# Problem:
Please find all lines in the data that hold the string "held" and copy them.

-------- Entries shown --------

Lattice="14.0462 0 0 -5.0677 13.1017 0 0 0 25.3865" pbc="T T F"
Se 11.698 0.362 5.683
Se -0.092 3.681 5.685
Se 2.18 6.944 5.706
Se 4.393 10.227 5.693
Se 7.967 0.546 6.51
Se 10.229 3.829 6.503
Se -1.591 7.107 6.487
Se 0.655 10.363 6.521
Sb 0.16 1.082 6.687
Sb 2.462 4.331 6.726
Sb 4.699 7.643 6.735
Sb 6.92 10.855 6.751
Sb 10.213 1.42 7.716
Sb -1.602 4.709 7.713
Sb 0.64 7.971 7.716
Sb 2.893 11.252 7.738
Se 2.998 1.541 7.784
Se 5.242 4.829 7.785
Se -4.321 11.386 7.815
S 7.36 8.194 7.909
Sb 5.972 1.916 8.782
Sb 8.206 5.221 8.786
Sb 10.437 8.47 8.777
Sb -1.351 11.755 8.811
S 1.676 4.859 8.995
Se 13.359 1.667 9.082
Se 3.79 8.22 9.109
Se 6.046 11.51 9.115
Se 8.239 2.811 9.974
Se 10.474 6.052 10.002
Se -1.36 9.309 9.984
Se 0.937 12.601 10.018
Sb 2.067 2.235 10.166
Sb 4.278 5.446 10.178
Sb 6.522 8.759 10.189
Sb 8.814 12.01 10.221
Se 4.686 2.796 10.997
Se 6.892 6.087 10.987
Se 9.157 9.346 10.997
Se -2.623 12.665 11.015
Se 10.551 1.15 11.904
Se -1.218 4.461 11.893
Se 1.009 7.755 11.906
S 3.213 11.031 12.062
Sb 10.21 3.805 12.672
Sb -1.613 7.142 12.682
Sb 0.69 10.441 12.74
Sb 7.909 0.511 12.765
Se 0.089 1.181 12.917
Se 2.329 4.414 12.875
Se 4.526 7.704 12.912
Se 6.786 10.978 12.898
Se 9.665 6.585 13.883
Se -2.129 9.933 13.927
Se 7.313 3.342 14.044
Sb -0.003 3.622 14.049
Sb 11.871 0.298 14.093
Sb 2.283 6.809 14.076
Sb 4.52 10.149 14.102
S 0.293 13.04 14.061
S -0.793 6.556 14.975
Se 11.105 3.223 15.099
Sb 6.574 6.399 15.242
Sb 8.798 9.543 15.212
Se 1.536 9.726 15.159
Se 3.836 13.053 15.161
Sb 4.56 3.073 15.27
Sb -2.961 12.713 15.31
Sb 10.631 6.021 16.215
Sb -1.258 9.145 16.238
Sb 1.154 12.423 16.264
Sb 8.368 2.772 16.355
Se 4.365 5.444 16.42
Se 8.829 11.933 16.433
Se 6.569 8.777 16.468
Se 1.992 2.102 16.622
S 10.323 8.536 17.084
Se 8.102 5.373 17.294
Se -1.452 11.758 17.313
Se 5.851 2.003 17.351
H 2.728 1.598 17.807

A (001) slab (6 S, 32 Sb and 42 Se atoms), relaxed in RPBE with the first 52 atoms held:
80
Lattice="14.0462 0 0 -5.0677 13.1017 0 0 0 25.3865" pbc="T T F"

--------
-------- Entries shown --------

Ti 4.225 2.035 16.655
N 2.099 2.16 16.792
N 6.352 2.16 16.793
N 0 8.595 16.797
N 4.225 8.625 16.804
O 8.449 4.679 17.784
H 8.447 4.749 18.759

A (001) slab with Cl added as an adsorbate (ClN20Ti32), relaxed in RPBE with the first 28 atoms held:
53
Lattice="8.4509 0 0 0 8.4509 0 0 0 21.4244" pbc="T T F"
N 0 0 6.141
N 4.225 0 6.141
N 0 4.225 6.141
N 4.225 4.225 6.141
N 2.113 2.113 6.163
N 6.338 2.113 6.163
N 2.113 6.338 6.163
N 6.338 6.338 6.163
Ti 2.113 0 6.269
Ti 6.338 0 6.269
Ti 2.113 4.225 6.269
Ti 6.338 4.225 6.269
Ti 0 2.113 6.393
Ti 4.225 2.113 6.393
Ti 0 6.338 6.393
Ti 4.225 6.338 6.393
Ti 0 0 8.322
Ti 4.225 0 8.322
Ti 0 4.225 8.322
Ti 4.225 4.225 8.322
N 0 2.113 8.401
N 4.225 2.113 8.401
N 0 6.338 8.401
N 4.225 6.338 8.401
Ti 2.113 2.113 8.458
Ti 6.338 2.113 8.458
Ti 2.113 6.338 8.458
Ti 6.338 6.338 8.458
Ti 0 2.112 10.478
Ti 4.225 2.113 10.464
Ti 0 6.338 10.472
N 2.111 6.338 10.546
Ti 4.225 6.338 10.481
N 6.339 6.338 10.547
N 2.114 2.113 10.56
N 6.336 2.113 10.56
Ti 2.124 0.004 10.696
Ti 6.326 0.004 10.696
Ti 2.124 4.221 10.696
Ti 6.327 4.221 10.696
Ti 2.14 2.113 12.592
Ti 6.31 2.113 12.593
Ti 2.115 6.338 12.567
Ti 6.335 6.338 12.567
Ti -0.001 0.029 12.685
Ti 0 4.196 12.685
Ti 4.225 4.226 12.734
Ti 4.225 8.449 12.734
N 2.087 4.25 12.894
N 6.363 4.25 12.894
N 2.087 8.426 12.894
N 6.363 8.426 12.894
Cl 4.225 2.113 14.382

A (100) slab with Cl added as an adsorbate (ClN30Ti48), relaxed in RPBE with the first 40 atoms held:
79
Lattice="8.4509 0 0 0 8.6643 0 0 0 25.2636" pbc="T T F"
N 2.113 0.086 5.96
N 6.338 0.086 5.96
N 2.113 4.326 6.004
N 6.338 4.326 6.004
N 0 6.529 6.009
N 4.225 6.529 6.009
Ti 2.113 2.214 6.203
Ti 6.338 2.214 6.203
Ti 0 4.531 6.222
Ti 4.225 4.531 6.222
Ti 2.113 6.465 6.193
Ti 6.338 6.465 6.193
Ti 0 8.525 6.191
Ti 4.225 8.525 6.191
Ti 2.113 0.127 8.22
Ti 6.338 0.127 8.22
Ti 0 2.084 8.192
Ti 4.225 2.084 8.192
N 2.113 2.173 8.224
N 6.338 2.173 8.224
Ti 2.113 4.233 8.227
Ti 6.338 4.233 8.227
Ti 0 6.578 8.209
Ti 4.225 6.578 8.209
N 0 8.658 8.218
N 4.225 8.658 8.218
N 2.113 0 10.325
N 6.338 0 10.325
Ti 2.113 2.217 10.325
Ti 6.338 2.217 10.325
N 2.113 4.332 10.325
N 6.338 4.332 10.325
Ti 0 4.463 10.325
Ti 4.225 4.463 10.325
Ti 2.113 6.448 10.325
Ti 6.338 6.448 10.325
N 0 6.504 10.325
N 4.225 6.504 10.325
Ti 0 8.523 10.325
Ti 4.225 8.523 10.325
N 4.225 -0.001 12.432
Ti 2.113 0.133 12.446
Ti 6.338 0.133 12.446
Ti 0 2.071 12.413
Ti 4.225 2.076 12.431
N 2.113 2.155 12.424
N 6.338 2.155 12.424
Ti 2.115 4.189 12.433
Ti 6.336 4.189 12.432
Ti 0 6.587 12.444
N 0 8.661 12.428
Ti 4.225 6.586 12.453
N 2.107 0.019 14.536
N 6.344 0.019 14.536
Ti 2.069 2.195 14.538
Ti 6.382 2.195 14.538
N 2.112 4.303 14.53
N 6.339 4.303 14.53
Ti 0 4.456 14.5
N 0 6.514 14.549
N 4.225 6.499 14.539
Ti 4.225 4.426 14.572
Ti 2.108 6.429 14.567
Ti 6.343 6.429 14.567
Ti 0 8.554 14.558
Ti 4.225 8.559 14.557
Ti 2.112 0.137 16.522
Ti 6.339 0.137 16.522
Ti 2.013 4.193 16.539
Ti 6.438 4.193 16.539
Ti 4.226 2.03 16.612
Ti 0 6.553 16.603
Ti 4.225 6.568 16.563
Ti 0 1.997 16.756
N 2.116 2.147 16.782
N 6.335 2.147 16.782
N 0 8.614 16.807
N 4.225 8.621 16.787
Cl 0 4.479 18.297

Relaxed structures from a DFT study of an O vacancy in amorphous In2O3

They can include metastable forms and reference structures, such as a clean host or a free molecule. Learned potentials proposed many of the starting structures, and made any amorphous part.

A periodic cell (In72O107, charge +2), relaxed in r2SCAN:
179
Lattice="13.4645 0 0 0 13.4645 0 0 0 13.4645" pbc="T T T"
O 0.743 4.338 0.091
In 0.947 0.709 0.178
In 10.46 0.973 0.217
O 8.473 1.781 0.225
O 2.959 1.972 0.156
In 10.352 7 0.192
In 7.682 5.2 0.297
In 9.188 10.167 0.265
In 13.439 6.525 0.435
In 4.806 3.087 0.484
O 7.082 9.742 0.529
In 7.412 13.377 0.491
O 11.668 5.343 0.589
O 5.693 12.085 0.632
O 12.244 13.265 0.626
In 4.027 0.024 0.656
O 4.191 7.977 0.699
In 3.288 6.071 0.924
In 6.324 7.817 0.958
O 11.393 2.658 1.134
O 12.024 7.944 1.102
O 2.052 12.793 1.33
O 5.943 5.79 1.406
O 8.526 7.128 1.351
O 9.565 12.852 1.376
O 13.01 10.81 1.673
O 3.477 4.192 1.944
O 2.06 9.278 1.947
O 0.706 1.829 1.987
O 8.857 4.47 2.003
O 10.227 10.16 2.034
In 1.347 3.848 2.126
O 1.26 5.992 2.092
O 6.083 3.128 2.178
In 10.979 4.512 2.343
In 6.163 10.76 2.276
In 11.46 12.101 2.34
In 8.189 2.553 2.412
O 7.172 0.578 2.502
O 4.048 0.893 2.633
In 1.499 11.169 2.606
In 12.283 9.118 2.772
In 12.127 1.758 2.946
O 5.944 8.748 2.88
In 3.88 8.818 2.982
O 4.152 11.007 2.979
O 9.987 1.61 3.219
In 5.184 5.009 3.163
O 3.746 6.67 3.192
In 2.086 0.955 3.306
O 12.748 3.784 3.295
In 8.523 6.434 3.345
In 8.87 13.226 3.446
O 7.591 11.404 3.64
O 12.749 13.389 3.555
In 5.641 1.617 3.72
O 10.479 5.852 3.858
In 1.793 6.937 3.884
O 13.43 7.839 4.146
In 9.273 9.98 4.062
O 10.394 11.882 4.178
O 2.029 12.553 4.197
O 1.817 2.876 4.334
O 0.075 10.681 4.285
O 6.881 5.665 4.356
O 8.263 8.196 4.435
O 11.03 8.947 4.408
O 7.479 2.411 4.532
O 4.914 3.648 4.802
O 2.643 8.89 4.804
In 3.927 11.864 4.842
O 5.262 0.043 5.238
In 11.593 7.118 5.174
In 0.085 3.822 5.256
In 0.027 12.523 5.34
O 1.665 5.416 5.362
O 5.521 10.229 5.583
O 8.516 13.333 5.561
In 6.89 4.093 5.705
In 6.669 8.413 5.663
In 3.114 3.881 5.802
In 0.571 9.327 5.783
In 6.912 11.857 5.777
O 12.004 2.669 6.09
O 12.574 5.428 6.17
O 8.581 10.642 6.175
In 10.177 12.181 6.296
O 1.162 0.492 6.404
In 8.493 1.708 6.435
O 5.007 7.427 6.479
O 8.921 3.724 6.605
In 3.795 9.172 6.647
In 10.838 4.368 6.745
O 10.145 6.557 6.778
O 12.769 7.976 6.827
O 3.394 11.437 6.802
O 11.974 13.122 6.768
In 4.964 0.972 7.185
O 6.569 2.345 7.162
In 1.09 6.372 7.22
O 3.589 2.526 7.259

--------

# Exercise output:
A (001) slab (6 S, 32 Sb and 42 Se atoms), relaxed in RPBE with the first 52 atoms held:
A (001) slab with Cl added as an adsorbate (ClN20Ti32), relaxed in RPBE with the first 28 atoms held:
A (100) slab with Cl added as an adsorbate (ClN30Ti48), relaxed in RPBE with the first 40 atoms held:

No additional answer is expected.